■ Problem description ■
Comb the records below for the string "cell" and copy each line where it turns up.

(Saved data entries)
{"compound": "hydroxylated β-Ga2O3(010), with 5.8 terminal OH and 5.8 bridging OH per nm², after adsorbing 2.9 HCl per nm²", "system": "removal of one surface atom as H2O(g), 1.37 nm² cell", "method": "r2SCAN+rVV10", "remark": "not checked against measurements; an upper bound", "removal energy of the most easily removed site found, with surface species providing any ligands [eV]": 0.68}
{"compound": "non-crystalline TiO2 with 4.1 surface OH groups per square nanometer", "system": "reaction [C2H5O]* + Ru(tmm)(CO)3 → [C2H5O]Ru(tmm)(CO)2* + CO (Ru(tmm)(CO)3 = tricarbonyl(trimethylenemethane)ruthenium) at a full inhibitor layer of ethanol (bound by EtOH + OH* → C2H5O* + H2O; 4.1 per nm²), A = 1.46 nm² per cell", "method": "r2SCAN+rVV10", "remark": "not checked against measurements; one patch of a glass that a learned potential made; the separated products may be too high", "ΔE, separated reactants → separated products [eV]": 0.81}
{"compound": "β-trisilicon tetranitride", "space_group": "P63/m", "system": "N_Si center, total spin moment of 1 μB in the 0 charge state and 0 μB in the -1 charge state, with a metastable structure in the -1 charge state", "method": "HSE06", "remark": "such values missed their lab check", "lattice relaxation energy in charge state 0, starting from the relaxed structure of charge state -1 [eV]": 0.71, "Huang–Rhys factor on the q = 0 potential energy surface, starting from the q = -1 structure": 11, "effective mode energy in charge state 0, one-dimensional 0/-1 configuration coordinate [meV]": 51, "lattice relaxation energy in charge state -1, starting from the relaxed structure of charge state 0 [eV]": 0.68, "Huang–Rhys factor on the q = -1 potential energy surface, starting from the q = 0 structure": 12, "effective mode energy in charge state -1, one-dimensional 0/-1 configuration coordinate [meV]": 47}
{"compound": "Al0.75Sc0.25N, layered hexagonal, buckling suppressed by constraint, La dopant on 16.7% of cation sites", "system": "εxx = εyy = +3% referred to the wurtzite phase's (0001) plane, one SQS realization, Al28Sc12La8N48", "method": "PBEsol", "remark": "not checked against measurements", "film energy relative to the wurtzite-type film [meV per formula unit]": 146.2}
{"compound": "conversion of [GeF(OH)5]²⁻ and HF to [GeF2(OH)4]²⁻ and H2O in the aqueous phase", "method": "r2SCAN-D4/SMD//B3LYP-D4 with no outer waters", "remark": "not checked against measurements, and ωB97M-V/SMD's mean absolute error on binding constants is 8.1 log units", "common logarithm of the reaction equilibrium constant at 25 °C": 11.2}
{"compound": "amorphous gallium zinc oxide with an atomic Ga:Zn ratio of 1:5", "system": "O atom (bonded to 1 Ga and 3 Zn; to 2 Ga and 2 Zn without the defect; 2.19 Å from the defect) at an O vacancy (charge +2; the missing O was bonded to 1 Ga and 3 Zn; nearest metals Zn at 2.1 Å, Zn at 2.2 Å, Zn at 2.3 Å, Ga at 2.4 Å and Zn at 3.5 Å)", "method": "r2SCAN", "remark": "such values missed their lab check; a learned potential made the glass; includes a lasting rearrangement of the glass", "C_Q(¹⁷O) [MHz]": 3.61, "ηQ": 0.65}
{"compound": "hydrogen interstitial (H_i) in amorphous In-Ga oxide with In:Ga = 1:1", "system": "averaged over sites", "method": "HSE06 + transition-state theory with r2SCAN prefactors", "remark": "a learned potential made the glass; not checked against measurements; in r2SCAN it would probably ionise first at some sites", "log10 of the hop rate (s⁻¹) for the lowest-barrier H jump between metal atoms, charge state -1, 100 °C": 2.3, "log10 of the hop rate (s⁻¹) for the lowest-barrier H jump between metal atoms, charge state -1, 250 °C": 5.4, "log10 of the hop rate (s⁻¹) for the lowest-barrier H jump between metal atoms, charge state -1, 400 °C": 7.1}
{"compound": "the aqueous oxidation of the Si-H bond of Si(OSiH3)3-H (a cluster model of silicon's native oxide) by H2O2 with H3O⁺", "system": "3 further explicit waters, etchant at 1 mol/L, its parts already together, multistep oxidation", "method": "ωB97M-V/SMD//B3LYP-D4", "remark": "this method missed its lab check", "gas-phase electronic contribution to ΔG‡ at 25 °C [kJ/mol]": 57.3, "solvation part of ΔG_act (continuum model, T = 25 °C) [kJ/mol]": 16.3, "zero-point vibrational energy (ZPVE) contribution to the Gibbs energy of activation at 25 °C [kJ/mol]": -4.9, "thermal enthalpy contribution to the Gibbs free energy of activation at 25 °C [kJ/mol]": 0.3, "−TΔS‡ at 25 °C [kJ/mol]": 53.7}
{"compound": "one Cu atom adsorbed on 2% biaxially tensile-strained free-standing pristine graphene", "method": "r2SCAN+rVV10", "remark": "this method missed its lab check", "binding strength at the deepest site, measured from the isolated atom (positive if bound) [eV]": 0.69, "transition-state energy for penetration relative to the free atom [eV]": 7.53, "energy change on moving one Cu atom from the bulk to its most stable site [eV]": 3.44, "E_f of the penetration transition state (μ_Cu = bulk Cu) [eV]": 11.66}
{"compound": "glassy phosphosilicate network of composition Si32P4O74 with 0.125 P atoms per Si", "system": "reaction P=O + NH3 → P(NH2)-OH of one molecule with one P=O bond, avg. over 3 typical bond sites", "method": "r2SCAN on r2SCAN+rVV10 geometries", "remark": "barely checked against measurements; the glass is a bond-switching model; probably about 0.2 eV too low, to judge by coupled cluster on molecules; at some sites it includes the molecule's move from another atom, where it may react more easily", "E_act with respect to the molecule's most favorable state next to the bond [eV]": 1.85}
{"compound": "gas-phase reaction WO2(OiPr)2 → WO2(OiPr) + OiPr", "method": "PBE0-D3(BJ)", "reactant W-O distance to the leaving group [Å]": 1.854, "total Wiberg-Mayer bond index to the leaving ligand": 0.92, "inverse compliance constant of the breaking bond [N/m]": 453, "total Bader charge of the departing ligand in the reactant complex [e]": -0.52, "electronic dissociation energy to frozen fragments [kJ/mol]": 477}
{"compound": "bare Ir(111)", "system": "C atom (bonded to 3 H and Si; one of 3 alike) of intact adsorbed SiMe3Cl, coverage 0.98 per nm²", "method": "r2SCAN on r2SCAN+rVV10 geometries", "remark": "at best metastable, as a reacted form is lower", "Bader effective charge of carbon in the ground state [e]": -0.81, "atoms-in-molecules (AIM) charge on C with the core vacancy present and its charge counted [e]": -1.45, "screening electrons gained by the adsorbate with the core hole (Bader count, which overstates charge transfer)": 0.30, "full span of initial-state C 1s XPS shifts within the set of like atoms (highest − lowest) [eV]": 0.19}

■ Solution ■
{"compound": "hydroxylated β-Ga2O3(010), with 5.8 terminal OH and 5.8 bridging OH per nm², after adsorbing 2.9 HCl per nm²", "system": "removal of one surface atom as H2O(g), 1.37 nm² cell", "method": "r2SCAN+rVV10", "remark": "not checked against measurements; an upper bound", "removal energy of the most easily removed site found, with surface species providing any ligands [eV]": 0.68}
{"compound": "non-crystalline TiO2 with 4.1 surface OH groups per square nanometer", "system": "reaction [C2H5O]* + Ru(tmm)(CO)3 → [C2H5O]Ru(tmm)(CO)2* + CO (Ru(tmm)(CO)3 = tricarbonyl(trimethylenemethane)ruthenium) at a full inhibitor layer of ethanol (bound by EtOH + OH* → C2H5O* + H2O; 4.1 per nm²), A = 1.46 nm² per cell", "method": "r2SCAN+rVV10", "remark": "not checked against measurements; one patch of a glass that a learned potential made; the separated products may be too high", "ΔE, separated reactants → separated products [eV]": 0.81}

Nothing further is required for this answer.